[TASK TO CARRY OUT]
Under this line are the records; write out word for word the part that begins at the line containing "When Se and" and ends at the line containing "When Co1 Ge2", and no more.

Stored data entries

Values estimated by a neural network for known or invented materials (not first-principles results).

We ran ML-r²SCAN+rVV10 on a-GeSbTeS (atomic ratio Ge:Sb:Te:S = 35:26:29:10) (remark: a learned potential made the glass) and found that its density is 5.41 g/cm³.

When B2 La3 N3 [P2/m, No. 10] is calculated with ML-DFT (r2SCAN), the bulk modulus is 123 GPa.

When O1 Te1 Zr1 [P3m1, No. 156] is calculated with ML-DFT (LDA), the bulk modulus is 64 GPa.

When O migration by the interstitial mechanism in Bi2MgO6 [Pbcn] (charge: 1, path: the easiest) is calculated with ML-r²SCAN on a learned potential's paths, the migration barrier is 1.08 eV.

We ran ML-DFT (r2SCAN) on Ga9 Ir3 Ru4 Ti1 [Pnma, No. 62] and found that its predicted band gap is 0.00 eV.

When Sm3ZnC [Pm-3m] is calculated with ML-DFT (r2SCAN), the resistivity at 300 K is 152 μΩ cm.

When GaAs0.75Sb0.25/Ge0.96875Sn0.03125 on In0.25Al0.75As(001) is calculated with ML-HSE06 with spin–orbit coupling (remark: this method failed a lab check), the hole barrier from the first layer into the second is -0.37 eV.

We ran ML-r²SCAN with HSE06 band edges on AuCu on top of Si(110) (remark: this method failed a lab check) and found that its electron barrier is 0.66 eV.

When Ba12 Bi2 O17 Pd1 [Immm, No. 71] is calculated with ML-DFT (r2SCAN), the bulk modulus is 80 GPa.

We ran ML-DFT (r2SCAN) on Mo1 Rh2 V5 [Amm2, No. 38] and found that its plasma frequency is 3.66 eV.

When single-layer arsenene contacted by Ta(100) is calculated with ML-r²SCAN+rVV10 with HSE06 band edges (remark: this method failed a lab check), the electron barrier is 1.25 eV.

We ran ML-r²SCAN+rVV10 with HSE06 band edges on Al6Ge5(10-11) on a Ga7Te10(01-12) substrate and found that its valence offset (film less substrate) is 0.52 eV.

When V48Ge15S [P1] is calculated with ML-DFT (r2SCAN), the bulk modulus is 182 GPa.

We ran ML-r²SCAN+rVV10 on Ag2 Au1 K1 S2 [C2/m, No. 12] and found that its hole mass is 0.58 m_e.

We ran ML-HSE06 on a learned potential's paths on O diffusing interstitially in Ca1 Ni1 O2 [Cmcm, No. 63] (ion charge: -2, path: the easiest) and found that its migration barrier is 1.28 eV.

We ran ML-DFT (r2SCAN) on Al2 Ge5 Na3 P9 [Pnnm, No. 58] (temperature: 300) and found that its mean lattice thermal conductivity with one isotope of each element at 300 K by the Boltzmann equation in r2SCAN is 3.5 W/(m K).

We ran ML-r²SCAN+rVV10 on a-TiNH (atomic ratio Ti:N:H = 54:30:16, density 2.348 g/cm³) (remark: a learned potential made the glass) and found that its Young's modulus is 198 GPa.

We ran ML-PBEsol with spin–orbit coupling on Ag1 Cu1 Sc4 Te8 [R-3m, No. 166] and found that its resistivity at 300 K is 78 μΩ cm.

When As1 C1 Ge2 [I-42d, No. 122] is calculated with ML-hybrid DFT (HSE06), the predicted band gap is 0.00 eV.

When Se and Ge on each other's sites in Se13Ge3 [Pm-3m] (charge: 0) is calculated with ML-DFT (r2SCAN), the energy to exchange two nearby atoms is 1.84 eV.

We ran ML-r²SCAN+rVV10 with HSE06 band edges on single-layer InSe contacted by Pb(111) (remark: this method failed a lab check) and found that its electron barrier is 0.09 eV.

We ran ML-DFT (r2SCAN) on Al2 Mo3 O12 [R-3, No. 148] (remark: without LO-TO splitting) and found that its top optical phonon is 1043 cm⁻¹.

When Co1 Ge2 Si1 Y1 [P-3m1, No. 164] is calculated with ML-DFT (r2SCAN), the predicted band gap is 0.00 eV.

When Ca1 Pt1 Zn1 [Cmcm, No. 63] is calculated with ML-DFT (r2SCAN), the shear modulus is 33.8 GPa.

When O8 Ta5 [P4/m, No. 83] is calculated with ML-hybrid DFT (HSE06), the predicted band gap is 0.03 eV.

We ran ML-r²SCAN+U on Ti4VO8 [P1] and found that its hole mass is 7.5 m_e.

When the (111) surface of Y2Co2SnSiC [Cm] is calculated with ML-DFT (r2SCAN), the work function is 3.65 eV.

We ran ML-r²SCAN+U on Cs2 F5 O1 Tl1 V1 [I4mm, No. 107] and found that its mean electron mass is 16.0 electron masses.

We ran an ML model of a dielectric-dependent hybrid with spin–orbit coupling on the β-Al1.25In0.5Ga0.25O3–β-Al1.25In0.25Ga0.5O3 heterointerface, (001) orientation, at the in-plane lattice constant of β-Al1.5Ga0.5O3 (remark: this method failed a lab check) and found that its hole barrier from the first layer into the second is 0.17 eV.

When ScNiSi on top of ZnO(10-10) is calculated with ML-DFT (r2SCAN), the interface energy is -1.63 J/m².

When Al6 Cu3 La1 Pd4 [C2/m, No. 12] is calculated with ML-DFT (r2SCAN), the energy of formation is -0.64 eV per atom.

We ran ML-DFT (r2SCAN) on Ru1 Sr8 W1 [P42/mmc, No. 131] and found that its plasma frequency is 2.01 eV.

[YOUR RESPONSE]
When Se and Ge on each other's sites in Se13Ge3 [Pm-3m] (charge: 0) is calculated with ML-DFT (r2SCAN), the energy to exchange two nearby atoms is 1.84 eV.

We ran ML-r²SCAN+rVV10 with HSE06 band edges on single-layer InSe contacted by Pb(111) (remark: this method failed a lab check) and found that its electron barrier is 0.09 eV.

We ran ML-DFT (r2SCAN) on Al2 Mo3 O12 [R-3, No. 148] (remark: without LO-TO splitting) and found that its top optical phonon is 1043 cm⁻¹.

When Co1 Ge2 Si1 Y1 [P-3m1, No. 164] is calculated with ML-DFT (r2SCAN), the predicted band gap is 0.00 eV.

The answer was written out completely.